# ACTIVITY:
Only one stretch of the data is wanted: the line containing "Ni 3.922 21.429 10.08", the line containing "Ni 6.551 53.635 12.263", and every line between them, copied exactly.

--- EXERCISE DATA Enclosed Below ---

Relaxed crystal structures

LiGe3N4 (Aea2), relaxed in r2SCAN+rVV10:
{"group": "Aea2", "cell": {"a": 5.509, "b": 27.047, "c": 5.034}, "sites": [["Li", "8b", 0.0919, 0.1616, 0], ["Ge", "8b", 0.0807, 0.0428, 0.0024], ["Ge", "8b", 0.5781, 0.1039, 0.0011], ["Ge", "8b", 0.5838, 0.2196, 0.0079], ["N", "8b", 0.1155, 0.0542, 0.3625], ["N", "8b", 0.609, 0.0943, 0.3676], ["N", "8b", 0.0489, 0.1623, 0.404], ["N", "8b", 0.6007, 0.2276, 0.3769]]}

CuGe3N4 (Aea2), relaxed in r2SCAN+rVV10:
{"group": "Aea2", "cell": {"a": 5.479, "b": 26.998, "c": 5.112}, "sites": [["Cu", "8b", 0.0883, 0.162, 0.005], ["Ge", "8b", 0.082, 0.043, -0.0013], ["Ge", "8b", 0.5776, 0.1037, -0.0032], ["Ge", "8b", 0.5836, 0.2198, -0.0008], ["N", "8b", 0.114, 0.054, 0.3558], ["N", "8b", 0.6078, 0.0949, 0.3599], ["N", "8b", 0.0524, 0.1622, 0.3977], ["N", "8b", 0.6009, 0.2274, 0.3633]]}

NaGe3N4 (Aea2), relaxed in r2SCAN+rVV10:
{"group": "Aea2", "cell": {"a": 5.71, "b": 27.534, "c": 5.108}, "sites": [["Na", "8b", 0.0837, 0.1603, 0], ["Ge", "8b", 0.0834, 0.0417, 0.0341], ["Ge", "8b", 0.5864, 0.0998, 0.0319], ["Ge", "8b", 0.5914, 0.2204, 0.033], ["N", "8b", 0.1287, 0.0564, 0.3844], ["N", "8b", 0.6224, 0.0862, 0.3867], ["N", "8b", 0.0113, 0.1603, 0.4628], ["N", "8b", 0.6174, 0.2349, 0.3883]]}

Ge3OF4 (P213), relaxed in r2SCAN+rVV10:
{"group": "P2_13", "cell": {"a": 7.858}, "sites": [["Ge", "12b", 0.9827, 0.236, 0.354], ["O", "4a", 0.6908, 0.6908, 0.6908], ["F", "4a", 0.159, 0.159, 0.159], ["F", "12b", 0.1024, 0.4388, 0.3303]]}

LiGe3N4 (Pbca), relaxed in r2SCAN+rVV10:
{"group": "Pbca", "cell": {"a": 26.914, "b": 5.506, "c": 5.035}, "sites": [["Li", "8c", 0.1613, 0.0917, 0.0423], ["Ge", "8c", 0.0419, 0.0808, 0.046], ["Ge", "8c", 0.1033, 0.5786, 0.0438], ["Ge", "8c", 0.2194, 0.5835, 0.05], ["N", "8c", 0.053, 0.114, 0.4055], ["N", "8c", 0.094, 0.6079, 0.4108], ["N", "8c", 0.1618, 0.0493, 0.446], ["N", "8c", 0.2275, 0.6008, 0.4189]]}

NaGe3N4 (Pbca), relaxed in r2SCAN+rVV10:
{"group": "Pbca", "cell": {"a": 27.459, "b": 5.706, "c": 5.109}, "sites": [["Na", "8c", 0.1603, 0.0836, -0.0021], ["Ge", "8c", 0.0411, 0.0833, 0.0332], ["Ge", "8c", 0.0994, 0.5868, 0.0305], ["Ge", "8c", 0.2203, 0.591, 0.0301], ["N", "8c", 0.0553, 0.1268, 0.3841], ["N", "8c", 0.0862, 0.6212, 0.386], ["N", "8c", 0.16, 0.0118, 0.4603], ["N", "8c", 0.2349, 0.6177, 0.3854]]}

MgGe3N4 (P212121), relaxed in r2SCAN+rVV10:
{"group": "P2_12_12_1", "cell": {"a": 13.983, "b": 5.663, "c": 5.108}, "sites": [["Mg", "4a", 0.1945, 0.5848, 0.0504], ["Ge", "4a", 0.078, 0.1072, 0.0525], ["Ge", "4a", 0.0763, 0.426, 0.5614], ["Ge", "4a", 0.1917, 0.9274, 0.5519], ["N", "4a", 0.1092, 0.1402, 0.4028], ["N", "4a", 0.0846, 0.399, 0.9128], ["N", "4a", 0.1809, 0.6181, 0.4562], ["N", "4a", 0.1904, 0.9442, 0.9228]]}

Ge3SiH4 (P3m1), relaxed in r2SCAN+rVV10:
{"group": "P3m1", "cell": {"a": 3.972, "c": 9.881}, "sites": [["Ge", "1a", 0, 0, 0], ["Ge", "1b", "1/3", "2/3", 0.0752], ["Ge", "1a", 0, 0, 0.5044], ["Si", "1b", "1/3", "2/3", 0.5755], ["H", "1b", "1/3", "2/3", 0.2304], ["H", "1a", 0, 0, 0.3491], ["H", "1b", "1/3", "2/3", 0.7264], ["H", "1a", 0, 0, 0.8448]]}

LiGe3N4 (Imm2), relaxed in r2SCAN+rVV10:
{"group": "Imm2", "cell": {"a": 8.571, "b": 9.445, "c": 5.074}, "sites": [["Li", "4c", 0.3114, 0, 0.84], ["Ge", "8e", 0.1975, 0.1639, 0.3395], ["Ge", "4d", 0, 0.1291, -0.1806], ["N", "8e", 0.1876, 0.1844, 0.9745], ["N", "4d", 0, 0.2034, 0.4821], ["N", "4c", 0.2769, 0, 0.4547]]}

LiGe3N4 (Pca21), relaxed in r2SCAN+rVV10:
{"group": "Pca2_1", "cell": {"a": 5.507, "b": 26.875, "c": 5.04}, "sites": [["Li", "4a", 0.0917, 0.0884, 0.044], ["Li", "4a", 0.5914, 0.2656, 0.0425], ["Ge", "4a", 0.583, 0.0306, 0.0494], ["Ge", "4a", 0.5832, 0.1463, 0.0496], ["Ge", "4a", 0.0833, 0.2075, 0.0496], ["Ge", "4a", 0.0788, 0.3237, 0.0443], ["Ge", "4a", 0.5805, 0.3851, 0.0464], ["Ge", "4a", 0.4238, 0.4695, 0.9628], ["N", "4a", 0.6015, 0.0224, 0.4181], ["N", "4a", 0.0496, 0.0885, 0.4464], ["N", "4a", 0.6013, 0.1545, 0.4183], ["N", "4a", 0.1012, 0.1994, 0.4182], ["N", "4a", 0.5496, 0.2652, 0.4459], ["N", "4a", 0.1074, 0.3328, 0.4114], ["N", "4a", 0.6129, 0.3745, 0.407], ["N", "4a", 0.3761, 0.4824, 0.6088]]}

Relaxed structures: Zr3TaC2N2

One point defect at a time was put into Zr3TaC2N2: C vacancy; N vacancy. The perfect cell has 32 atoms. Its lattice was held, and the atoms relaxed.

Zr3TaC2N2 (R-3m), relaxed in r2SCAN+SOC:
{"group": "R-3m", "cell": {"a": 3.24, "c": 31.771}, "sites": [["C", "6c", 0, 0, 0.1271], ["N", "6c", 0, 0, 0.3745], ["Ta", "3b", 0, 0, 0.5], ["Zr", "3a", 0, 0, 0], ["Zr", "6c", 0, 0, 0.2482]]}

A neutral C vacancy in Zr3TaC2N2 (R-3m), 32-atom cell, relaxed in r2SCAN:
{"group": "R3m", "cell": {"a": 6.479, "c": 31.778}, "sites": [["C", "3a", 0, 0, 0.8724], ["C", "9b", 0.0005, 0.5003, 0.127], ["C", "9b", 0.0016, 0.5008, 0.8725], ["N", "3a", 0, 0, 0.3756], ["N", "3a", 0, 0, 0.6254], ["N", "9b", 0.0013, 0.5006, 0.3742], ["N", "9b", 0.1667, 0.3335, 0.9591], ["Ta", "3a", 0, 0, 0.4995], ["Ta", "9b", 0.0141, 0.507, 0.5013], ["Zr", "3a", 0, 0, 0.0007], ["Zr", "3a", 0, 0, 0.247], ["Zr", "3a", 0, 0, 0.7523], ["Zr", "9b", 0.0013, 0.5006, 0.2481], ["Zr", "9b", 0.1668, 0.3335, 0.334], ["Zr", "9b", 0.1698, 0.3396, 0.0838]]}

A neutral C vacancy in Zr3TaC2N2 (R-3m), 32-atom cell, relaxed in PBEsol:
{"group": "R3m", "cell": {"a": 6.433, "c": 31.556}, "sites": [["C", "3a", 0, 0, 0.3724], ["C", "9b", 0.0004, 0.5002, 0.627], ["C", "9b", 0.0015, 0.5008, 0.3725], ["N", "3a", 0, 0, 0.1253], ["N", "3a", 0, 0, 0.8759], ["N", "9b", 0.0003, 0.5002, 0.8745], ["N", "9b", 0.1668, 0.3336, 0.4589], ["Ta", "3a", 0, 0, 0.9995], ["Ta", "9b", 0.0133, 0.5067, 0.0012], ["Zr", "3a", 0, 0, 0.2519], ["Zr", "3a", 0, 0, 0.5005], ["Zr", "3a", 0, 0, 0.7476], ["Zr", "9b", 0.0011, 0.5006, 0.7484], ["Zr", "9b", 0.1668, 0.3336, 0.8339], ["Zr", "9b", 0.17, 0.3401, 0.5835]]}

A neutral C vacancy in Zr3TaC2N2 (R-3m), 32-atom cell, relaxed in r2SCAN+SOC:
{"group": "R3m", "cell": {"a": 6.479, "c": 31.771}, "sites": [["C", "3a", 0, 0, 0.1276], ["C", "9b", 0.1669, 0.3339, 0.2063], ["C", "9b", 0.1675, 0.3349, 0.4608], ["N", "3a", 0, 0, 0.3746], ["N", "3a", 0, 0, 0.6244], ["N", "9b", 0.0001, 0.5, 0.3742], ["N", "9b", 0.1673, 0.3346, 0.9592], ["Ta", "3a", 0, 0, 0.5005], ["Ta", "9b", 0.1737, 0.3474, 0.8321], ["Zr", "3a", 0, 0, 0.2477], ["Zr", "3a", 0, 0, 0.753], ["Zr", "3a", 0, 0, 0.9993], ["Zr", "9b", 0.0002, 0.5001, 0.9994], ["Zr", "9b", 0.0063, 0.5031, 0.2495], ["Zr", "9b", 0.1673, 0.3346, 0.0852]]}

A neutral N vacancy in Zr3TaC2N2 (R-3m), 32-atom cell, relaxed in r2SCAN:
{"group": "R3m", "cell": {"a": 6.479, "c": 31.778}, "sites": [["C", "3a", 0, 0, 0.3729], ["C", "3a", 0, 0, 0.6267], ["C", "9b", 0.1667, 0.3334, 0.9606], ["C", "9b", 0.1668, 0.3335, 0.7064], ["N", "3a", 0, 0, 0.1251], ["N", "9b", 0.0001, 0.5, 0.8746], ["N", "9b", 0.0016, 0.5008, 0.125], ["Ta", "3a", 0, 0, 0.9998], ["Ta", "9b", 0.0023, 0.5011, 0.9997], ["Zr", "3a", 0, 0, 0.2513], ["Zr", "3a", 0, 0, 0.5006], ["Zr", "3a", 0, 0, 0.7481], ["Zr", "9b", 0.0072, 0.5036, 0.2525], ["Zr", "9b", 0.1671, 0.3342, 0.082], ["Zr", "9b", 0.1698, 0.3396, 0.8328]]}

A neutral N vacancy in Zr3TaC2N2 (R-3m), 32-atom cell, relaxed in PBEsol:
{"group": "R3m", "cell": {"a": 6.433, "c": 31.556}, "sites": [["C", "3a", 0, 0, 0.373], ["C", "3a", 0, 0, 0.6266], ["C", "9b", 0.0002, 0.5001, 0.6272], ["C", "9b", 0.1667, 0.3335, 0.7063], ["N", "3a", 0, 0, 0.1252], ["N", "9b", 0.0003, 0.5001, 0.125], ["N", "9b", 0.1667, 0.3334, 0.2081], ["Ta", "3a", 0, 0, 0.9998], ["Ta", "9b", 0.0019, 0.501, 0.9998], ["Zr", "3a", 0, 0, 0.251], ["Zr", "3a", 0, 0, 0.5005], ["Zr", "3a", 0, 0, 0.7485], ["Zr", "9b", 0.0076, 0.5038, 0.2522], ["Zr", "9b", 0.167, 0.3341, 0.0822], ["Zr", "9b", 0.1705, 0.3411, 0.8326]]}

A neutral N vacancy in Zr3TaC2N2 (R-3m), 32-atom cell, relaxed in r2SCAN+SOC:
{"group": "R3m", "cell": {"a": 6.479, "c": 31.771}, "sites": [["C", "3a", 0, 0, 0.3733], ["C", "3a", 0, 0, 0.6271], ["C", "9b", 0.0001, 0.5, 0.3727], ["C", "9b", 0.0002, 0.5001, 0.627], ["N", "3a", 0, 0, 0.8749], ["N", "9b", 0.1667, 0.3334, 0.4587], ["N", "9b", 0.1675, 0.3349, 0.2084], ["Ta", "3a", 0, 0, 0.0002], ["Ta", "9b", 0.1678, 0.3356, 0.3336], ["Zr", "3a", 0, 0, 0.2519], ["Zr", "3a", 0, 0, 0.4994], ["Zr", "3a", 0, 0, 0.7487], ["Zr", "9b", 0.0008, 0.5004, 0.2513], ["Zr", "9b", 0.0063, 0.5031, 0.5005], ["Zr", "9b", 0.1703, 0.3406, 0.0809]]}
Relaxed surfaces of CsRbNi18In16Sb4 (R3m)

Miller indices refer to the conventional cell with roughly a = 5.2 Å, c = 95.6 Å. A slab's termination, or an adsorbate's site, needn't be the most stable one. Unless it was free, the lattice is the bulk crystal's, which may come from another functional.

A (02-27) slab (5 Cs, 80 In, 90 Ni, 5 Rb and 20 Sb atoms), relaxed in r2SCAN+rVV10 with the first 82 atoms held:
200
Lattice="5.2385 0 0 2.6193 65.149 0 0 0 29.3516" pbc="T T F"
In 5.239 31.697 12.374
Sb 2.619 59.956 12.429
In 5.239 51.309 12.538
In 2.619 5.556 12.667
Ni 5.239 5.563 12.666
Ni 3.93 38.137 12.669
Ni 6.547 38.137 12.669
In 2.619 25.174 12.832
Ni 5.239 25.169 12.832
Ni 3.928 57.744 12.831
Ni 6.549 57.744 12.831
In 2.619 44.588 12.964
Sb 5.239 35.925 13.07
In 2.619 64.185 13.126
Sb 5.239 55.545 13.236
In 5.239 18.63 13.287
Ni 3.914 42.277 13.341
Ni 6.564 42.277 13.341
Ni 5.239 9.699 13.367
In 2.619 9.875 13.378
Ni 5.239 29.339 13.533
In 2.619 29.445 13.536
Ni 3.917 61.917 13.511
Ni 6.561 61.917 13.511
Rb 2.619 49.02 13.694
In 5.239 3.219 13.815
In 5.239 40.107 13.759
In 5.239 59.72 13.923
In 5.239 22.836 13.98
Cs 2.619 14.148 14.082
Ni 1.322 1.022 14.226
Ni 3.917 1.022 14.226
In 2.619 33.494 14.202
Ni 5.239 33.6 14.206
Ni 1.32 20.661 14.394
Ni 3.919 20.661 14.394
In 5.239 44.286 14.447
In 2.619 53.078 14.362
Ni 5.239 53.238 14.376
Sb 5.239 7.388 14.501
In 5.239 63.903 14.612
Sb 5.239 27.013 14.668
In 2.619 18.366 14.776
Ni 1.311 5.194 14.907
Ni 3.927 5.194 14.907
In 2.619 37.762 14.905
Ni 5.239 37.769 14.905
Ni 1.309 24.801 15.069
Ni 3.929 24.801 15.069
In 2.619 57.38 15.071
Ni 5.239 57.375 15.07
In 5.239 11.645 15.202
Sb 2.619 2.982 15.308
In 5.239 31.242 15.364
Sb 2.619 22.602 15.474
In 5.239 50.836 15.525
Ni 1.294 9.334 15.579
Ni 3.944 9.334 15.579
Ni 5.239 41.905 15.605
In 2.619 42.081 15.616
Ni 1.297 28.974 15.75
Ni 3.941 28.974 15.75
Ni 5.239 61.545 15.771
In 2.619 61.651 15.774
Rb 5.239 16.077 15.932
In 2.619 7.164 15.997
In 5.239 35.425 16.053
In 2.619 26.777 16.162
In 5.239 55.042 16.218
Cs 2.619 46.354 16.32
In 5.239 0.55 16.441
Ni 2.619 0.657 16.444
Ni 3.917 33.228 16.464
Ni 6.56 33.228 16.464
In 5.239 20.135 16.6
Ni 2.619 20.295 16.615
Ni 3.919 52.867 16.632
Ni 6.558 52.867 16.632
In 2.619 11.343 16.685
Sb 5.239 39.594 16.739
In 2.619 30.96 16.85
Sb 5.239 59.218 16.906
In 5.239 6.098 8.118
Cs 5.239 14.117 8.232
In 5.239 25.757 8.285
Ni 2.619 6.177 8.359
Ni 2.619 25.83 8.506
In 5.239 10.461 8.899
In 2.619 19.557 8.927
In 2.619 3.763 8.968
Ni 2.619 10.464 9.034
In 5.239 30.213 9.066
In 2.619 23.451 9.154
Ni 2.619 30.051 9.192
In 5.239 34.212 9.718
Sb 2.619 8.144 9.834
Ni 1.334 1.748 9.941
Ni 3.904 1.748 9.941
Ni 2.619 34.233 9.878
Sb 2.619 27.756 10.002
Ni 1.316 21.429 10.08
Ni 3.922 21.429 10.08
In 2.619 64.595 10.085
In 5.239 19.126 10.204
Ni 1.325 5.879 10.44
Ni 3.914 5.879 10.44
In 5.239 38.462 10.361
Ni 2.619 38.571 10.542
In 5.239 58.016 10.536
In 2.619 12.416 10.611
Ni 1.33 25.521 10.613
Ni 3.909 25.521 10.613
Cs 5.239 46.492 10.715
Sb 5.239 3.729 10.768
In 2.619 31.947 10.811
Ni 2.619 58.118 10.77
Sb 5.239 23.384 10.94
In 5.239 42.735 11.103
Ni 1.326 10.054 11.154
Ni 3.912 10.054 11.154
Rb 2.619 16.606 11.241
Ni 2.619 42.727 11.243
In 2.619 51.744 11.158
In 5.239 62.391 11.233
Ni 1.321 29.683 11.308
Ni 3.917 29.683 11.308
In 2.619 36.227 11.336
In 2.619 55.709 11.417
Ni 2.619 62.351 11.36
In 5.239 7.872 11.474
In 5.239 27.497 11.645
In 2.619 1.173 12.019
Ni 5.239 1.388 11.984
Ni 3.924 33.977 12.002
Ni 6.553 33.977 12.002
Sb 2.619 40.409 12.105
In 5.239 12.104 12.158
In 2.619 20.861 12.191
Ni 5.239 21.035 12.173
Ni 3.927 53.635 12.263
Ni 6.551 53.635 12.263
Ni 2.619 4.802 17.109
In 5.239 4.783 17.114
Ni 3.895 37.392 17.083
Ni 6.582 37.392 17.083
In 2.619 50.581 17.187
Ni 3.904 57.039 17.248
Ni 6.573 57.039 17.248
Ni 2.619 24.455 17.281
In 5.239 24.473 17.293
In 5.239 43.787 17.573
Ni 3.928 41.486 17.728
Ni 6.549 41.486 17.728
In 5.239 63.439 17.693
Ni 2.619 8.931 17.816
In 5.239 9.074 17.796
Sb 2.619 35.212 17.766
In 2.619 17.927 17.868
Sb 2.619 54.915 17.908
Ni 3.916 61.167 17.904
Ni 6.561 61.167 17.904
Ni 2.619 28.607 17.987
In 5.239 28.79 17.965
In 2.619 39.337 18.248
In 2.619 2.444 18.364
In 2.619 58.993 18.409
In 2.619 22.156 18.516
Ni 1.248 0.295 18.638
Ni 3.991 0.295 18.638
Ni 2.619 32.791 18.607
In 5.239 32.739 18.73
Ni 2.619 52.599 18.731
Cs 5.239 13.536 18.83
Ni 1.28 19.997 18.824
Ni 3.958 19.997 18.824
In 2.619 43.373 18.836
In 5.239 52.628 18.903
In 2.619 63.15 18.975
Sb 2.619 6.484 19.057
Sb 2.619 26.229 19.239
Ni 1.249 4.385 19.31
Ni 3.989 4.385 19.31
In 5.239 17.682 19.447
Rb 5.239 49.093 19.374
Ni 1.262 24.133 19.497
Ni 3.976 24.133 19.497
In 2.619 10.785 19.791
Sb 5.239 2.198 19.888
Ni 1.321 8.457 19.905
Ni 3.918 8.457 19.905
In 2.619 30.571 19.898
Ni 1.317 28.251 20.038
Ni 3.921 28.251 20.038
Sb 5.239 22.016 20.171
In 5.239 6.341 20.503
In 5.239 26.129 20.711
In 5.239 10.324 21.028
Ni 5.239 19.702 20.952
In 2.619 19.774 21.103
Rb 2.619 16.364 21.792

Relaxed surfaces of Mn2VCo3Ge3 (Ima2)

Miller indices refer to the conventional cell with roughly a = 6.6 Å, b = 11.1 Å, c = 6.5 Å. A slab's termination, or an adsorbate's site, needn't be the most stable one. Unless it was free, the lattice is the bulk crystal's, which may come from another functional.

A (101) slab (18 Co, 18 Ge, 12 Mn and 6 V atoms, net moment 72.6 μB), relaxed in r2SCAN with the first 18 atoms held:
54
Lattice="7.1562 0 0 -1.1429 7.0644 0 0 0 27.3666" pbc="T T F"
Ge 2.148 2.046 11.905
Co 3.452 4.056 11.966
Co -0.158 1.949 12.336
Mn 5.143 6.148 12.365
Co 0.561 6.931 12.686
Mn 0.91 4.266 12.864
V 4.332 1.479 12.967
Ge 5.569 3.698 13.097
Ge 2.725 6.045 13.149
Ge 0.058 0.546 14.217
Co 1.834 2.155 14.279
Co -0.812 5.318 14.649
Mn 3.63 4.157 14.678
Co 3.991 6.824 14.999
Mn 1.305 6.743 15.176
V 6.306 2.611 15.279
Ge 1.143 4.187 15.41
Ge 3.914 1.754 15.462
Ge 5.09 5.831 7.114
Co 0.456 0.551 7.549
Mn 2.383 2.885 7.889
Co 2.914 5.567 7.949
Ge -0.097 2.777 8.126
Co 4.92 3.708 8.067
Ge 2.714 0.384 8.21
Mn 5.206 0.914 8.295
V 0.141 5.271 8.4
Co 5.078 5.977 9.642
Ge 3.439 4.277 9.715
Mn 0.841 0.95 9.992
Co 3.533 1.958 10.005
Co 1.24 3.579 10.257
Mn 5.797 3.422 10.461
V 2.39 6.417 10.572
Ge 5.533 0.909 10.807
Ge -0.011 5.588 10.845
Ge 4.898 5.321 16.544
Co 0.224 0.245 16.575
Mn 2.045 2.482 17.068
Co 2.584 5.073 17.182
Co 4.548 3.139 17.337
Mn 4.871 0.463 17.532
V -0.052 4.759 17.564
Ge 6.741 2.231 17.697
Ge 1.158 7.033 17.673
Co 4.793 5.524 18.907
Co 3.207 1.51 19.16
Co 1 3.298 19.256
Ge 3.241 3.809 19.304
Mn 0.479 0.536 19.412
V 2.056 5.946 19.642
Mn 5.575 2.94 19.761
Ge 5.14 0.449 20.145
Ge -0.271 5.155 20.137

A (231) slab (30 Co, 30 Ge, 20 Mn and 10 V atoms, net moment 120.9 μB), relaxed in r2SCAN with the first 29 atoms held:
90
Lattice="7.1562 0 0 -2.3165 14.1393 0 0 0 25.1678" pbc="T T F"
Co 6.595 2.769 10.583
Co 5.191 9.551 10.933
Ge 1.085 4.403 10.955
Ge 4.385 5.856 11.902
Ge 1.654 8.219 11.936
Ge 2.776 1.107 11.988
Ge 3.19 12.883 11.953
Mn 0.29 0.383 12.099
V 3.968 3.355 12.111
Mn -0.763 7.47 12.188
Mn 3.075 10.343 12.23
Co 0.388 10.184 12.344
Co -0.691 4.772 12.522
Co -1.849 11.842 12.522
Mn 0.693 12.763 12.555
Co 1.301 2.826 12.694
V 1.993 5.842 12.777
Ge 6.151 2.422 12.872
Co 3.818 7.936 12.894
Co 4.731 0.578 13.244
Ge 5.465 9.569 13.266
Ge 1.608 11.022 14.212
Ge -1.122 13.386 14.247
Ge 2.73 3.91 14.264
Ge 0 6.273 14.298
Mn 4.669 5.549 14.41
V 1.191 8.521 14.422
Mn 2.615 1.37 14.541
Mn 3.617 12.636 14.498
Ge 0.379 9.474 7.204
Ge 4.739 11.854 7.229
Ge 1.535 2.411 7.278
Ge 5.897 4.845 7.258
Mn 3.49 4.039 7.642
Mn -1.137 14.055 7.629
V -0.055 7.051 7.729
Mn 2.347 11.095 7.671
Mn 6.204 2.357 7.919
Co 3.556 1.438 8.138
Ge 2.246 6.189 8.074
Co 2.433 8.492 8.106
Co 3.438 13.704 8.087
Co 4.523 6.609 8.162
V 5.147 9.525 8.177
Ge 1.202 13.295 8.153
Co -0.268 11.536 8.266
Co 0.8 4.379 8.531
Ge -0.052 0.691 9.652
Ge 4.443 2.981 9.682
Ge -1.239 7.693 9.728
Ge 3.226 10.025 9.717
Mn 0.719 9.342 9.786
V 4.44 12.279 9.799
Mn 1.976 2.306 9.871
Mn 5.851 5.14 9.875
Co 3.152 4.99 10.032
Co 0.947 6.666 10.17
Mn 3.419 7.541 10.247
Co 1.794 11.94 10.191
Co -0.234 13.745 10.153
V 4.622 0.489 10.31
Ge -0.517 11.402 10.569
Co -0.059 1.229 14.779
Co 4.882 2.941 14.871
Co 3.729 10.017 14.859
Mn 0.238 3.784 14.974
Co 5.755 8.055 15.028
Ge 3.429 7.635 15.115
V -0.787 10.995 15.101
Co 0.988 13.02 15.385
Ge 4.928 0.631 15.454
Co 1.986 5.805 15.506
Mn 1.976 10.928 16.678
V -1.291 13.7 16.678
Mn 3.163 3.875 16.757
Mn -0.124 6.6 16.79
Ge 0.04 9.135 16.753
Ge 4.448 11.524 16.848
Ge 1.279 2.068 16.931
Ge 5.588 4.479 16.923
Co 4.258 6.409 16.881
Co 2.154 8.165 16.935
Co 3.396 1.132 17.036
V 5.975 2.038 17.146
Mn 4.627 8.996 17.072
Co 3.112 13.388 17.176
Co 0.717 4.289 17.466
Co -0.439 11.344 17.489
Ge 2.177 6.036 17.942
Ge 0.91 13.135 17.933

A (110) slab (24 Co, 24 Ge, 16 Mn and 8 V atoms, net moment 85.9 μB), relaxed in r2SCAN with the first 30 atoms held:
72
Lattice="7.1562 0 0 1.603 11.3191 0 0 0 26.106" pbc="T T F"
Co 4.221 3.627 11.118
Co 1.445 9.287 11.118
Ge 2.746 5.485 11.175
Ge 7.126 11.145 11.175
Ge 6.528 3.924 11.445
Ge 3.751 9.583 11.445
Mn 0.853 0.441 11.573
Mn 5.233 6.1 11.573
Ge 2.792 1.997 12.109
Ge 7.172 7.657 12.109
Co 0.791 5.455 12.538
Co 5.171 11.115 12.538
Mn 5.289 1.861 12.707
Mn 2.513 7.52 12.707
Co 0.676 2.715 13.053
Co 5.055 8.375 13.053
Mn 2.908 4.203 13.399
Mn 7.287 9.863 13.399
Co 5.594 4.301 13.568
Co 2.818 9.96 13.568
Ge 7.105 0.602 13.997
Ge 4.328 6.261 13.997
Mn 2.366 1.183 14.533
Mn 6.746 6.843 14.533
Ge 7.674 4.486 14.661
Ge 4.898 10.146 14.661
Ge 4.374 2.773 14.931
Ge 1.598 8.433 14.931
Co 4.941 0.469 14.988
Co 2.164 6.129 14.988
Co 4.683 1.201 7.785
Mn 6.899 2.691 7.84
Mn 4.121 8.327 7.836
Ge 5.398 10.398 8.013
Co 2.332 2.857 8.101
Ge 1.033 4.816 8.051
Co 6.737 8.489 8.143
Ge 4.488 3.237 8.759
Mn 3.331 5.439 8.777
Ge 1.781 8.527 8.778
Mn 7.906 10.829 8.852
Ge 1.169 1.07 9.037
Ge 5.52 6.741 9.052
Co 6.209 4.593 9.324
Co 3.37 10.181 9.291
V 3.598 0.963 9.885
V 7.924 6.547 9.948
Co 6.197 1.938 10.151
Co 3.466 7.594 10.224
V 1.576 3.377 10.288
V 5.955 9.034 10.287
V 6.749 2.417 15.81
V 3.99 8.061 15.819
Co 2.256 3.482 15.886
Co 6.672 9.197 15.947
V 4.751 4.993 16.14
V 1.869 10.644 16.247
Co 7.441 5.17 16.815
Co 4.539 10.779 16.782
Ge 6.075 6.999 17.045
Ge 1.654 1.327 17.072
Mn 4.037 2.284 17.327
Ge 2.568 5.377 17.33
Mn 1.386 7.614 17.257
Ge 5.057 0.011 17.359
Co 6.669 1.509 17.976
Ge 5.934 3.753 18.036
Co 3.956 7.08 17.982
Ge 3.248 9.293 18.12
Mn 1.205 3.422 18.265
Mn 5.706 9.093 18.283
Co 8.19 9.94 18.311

--- End of Enclosed EXERCISE DATA ---

# SOLVED EXERCISE:
Ni 3.922 21.429 10.08
In 2.619 64.595 10.085
In 5.239 19.126 10.204
Ni 1.325 5.879 10.44
Ni 3.914 5.879 10.44
In 5.239 38.462 10.361
Ni 2.619 38.571 10.542
In 5.239 58.016 10.536
In 2.619 12.416 10.611
Ni 1.33 25.521 10.613
Ni 3.909 25.521 10.613
Cs 5.239 46.492 10.715
Sb 5.239 3.729 10.768
In 2.619 31.947 10.811
Ni 2.619 58.118 10.77
Sb 5.239 23.384 10.94
In 5.239 42.735 11.103
Ni 1.326 10.054 11.154
Ni 3.912 10.054 11.154
Rb 2.619 16.606 11.241
Ni 2.619 42.727 11.243
In 2.619 51.744 11.158
In 5.239 62.391 11.233
Ni 1.321 29.683 11.308
Ni 3.917 29.683 11.308
In 2.619 36.227 11.336
In 2.619 55.709 11.417
Ni 2.619 62.351 11.36
In 5.239 7.872 11.474
In 5.239 27.497 11.645
In 2.619 1.173 12.019
Ni 5.239 1.388 11.984
Ni 3.924 33.977 12.002
Ni 6.553 33.977 12.002
Sb 2.619 40.409 12.105
In 5.239 12.104 12.158
In 2.619 20.861 12.191
Ni 5.239 21.035 12.173
Ni 3.927 53.635 12.263
Ni 6.551 53.635 12.263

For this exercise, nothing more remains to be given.